Problem description >> Go through the entries and copy every line that has the string "edges" in it.

[Opening Entries supplied section]

* La<sub>3</sub>Cu<sub>3</sub>P<sub>4</sub> in I-43d, S on the P site (S<sub>P</sub>), defect formation energy minimized over growth conditions: ML-r2SCAN with HSE06 band edges (remark: further charges may be stable) defect formation energy with E<sub>F</sub> halfway between the VBM and CBM 1.02 eV
* SiC in F-43m, interstitial Fe, in the growth that favours it most: ML-r2SCAN with HSE06 band edges (remark: further charges may be stable) defect formation energy with E<sub>F</sub> halfway between the VBM and CBM 4.81 eV
* zinc germanium phosphide (ZnGeP<sub>2</sub>) in I-42d, P self-interstitial (P<sub>i</sub>), defect formation energy minimized over growth conditions: ML-r2SCAN with HSE06 band edges (remark: further charges may be stable) defect formation energy with E<sub>F</sub> halfway between the VBM and CBM 3.33 eV
* Zn<sub>2</sub>ZrTiN<sub>4</sub> in P3m1, vanadium on the Zn site: an ML model of the study of a defect (r2SCAN, against HSE06's band edges) (remark: further charges may be stable) ΔH<sub>f</sub> of the defect at E<sub>F</sub> = E<sub>VBM</sub> + E<sub>g</sub>/2 in its most favorable growth limit 0.26 eV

Q: What does ML-r2SCAN+rVV10 give for monoclinic BiHgSbS$_{4}$ (C2/m, no. 12)?
A: The hole effective mass is 0.88 m_0.

Q: What does ML-r2SCAN give for ZnS (110) covered by Ir$_{2}$P?
A: The interfacial energy σ is 1.19 J/m^2.

Task: estimate the ML-HSE06 + spin-orbit coupling result for In0.875Al0.0625Ga0.0625As/InP on InAs(001) (remark: this method failed a lab check).
Answer: electron barrier from In$_{0.875}$Al$_{0.0625}$Ga$_{0.0625}$As into InP 0.39 eV

Q: What does ML-r2SCAN+U give for monoclinic Fr$_{3}$Rb$_{2}$IO$_{6}$ (C2/m, no. 12)?
A: The hole effective mass is 6.8 m_0.

Task: estimate the ML-r2SCAN result for the (001) face of triclinic K$_{6}$Na$_{2}$Si$_{10}$Ge (P$\bar{1}$, no. 2).
Answer: specific surface energy 0.29 J/m^2

Task: estimate the ML-r2SCAN result for TiPdB (R3m).
Answer: shear modulus 81 GPa

Q: What does ML-r2SCAN give for the (10$\bar{1}$1) face of trigonal BaLa$_{2}$Co (P$\bar{3}$m1, no. 164)?
A: The electron work function is 2.42 eV.

Q: What does ML-r2SCAN give for orthorhombic TlNi$_{2}$Te$_{3}$ (C222$_{1}$, no. 20)?
A: The bulk modulus is 37.6 GPa.

Task: estimate the ML-HSE06 + spin-orbit coupling result for AlAs/Si0.21875Ge0.78125 on GaAs(001) (remark: this method failed a lab check).
Answer: hole barrier from AlAs into Si$_{0.21875}$Ge$_{0.78125}$ -1.05 eV

Task: estimate the ML model of a learned potential result for melt-quenched amorphous 67.5SiO$_{2}$-18.3La$_{2}$O$_{3}$-14.2TiO$_{2}$ (mol%).
Answer: mass per unit volume 3.78 g cm⁻³

Task: estimate the ML-r2SCAN result for a neutral Co vacancy defect (Vac$_\text{Co}$) in orthorhombic CoPt$_{2}$Se$_{4}$ (Imma, no. 74) (Co-rich).
Answer: E$_{form}$ 1.46 eV

Task: estimate the ML-r2SCAN result for Mg2AgAu4Al (R-3m).
Answer: unscreened plasma frequency 7.73 eV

[Closing Entries supplied section]

Exercise response >>
* La<sub>3</sub>Cu<sub>3</sub>P<sub>4</sub> in I-43d, S on the P site (S<sub>P</sub>), defect formation energy minimized over growth conditions: ML-r2SCAN with HSE06 band edges (remark: further charges may be stable) defect formation energy with E<sub>F</sub> halfway between the VBM and CBM 1.02 eV
* SiC in F-43m, interstitial Fe, in the growth that favours it most: ML-r2SCAN with HSE06 band edges (remark: further charges may be stable) defect formation energy with E<sub>F</sub> halfway between the VBM and CBM 4.81 eV
* zinc germanium phosphide (ZnGeP<sub>2</sub>) in I-42d, P self-interstitial (P<sub>i</sub>), defect formation energy minimized over growth conditions: ML-r2SCAN with HSE06 band edges (remark: further charges may be stable) defect formation energy with E<sub>F</sub> halfway between the VBM and CBM 3.33 eV
* Zn<sub>2</sub>ZrTiN<sub>4</sub> in P3m1, vanadium on the Zn site: an ML model of the study of a defect (r2SCAN, against HSE06's band edges) (remark: further charges may be stable) ΔH<sub>f</sub> of the defect at E<sub>F</sub> = E<sub>VBM</sub> + E<sub>g</sub>/2 in its most favorable growth limit 0.26 eV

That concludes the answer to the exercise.